Please restate the data word for word, leaving out no line.
+++++
Calculated properties

At the PBEsol level, a (001) slab of FeCoNi (approximately 11 Å thick, indexed in the ordered unit cell, with Al on the outermost Fe sites) shows a WF of 4.3 eV.
According to HSE12s, a neutral Ga-on-In antisite defect (site 2 of 5) in In5GaP2As4 (#156) (supercell size: 36 atoms) has a calculated largest gap near EF of 0.469 eV and a calculated highest occupied to lowest unoccupied eigenvalue gap of 0.469 eV.
According to optB88-vdW, Al2SiTe (#122) (remark: doubtful: it includes the strain energy of another functional's geometry) has an enthalpy of formation of -0.3 eV/atom.
At the r2SCAN+D3(BJ)-ATM+SOC level, a (1 0 0) slab of ordered NaIn0.5Ga0.5Se2 (#82) (10.1 Å slab) (remark: doubtful: it includes the strain energy of another functional's geometry) shows a surface energy γ of 0.5 J m⁻².
At the r2SCAN+SOC level, a (1 1 0) slab of NbWMo2 (#216) (4.5 Å slab) shows a surface energy γ of 2.9 J m⁻².
At the PBEsol+D3 level, the (100) surface of InGaSSe (Pmn21) (11.7 Å film) (remark: doubtful: it includes the strain energy of another functional's geometry) shows a surface energy γ of 0.7 J m⁻².
According to PBEsol, a neutral Se-site vacancy in Pd8Zn2Se (#123) (supercell size: 44 atoms) has a density of electronic states g(E) within roughly 0.4 eV on either side of the Fermi level of 0.770 states/eV per atom.
According to HSE06, a (1 0 0) slab of ordered Sn0.2Ge0.4Si0.4 (#12) (film thickness: 10.1 Å, termination: H) has a calculated min. direct gap of 1.442 eV and a γ (relative to bulk and molecular H2) of 0.291 J m⁻².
+++++
- TASK SOLUTION
Calculated properties

At the PBEsol level, a (001) slab of FeCoNi (approximately 11 Å thick, indexed in the ordered unit cell, with Al on the outermost Fe sites) shows a WF of 4.3 eV.
According to HSE12s, a neutral Ga-on-In antisite defect (site 2 of 5) in In5GaP2As4 (#156) (supercell size: 36 atoms) has a calculated largest gap near EF of 0.469 eV and a calculated highest occupied to lowest unoccupied eigenvalue gap of 0.469 eV.
According to optB88-vdW, Al2SiTe (#122) (remark: doubtful: it includes the strain energy of another functional's geometry) has an enthalpy of formation of -0.3 eV/atom.
At the r2SCAN+D3(BJ)-ATM+SOC level, a (1 0 0) slab of ordered NaIn0.5Ga0.5Se2 (#82) (10.1 Å slab) (remark: doubtful: it includes the strain energy of another functional's geometry) shows a surface energy γ of 0.5 J m⁻².
At the r2SCAN+SOC level, a (1 1 0) slab of NbWMo2 (#216) (4.5 Å slab) shows a surface energy γ of 2.9 J m⁻².
At the PBEsol+D3 level, the (100) surface of InGaSSe (Pmn21) (11.7 Å film) (remark: doubtful: it includes the strain energy of another functional's geometry) shows a surface energy γ of 0.7 J m⁻².
According to PBEsol, a neutral Se-site vacancy in Pd8Zn2Se (#123) (supercell size: 44 atoms) has a density of electronic states g(E) within roughly 0.4 eV on either side of the Fermi level of 0.770 states/eV per atom.
According to HSE06, a (1 0 0) slab of ordered Sn0.2Ge0.4Si0.4 (#12) (film thickness: 10.1 Å, termination: H) has a calculated min. direct gap of 1.442 eV and a γ (relative to bulk and molecular H2) of 0.291 J m⁻².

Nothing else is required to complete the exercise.